• PROBLEM: Set down exactly the lines below between the line holding "A: The E_vac − E_CBM is 3.63 eV." and the line holding "A: The E_vac − E_CBM is 3.69 eV.", inclusive; no other line belongs in the answer.

• RECORDS SHOWN:

● ● ● ●

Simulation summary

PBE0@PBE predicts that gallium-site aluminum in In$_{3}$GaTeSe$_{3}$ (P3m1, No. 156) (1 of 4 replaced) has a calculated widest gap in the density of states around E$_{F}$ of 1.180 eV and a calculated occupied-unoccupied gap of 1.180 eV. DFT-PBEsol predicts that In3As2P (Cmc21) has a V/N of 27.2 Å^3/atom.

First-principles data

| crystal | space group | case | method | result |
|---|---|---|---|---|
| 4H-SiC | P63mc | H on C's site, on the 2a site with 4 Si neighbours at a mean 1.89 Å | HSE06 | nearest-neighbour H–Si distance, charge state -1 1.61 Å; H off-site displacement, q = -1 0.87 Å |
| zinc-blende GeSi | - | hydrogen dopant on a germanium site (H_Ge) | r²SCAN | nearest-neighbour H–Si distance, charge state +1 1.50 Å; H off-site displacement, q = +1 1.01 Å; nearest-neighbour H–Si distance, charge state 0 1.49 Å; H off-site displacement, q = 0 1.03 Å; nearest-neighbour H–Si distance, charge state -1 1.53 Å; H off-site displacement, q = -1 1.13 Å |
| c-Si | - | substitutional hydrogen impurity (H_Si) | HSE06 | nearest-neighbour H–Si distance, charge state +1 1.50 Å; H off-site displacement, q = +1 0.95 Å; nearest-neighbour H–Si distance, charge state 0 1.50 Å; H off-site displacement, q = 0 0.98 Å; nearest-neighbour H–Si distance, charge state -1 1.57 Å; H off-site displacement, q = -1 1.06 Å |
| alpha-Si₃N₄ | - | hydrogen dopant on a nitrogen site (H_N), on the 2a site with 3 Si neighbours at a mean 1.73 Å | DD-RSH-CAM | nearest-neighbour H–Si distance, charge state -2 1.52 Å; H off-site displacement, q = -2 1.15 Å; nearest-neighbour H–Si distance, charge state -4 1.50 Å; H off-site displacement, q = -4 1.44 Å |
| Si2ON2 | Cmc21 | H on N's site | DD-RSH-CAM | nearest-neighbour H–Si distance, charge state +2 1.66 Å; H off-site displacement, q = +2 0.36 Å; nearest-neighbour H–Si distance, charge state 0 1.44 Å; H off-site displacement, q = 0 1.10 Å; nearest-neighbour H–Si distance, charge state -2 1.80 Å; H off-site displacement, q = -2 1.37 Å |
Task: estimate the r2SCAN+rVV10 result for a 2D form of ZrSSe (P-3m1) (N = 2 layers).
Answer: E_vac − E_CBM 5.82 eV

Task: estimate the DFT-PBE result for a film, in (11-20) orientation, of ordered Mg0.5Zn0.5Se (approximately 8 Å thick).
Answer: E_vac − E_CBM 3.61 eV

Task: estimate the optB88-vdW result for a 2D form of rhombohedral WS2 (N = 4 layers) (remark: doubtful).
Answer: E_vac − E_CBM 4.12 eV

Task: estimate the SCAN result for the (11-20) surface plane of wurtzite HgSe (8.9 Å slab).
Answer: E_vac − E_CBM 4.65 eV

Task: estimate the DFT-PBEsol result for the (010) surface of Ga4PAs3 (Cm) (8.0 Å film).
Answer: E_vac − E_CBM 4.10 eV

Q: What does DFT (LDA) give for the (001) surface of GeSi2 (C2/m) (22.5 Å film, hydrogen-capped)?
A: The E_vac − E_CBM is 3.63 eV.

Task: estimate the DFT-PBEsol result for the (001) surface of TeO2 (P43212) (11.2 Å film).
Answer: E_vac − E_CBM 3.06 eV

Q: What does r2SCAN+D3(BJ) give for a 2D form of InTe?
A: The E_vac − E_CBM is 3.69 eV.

● ● ● ●

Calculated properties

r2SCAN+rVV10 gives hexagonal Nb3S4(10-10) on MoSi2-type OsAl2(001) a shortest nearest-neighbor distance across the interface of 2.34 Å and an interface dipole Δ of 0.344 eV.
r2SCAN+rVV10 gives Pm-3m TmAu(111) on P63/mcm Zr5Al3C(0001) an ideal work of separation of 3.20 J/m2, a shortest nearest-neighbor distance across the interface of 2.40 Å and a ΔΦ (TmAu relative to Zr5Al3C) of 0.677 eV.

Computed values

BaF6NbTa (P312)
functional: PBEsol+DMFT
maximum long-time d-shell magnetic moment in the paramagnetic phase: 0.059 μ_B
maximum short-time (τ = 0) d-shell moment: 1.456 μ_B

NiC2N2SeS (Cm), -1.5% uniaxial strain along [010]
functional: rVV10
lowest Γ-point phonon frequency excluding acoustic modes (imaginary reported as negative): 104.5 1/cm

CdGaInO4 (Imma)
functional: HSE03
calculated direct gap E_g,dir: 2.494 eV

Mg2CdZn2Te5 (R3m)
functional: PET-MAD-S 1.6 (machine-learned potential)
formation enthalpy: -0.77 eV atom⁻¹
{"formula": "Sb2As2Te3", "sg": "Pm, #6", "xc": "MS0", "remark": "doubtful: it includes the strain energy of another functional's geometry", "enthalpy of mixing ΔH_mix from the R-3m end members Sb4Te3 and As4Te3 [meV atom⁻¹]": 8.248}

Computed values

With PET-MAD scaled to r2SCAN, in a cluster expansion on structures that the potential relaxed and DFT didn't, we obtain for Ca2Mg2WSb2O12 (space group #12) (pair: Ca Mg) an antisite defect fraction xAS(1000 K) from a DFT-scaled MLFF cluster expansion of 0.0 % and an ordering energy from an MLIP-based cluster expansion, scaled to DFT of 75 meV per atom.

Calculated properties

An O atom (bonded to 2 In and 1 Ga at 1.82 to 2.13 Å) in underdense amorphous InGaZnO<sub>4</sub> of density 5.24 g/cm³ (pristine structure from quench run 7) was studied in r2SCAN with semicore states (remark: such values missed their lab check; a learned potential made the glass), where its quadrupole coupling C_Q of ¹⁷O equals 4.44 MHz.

● ● ● ●

• ANSWER TO THE EXERCISE:
A: The E_vac − E_CBM is 3.63 eV.

Task: estimate the DFT-PBEsol result for the (001) surface of TeO2 (P43212) (11.2 Å film).
Answer: E_vac − E_CBM 3.06 eV

Q: What does r2SCAN+D3(BJ) give for a 2D form of InTe?
A: The E_vac − E_CBM is 3.69 eV.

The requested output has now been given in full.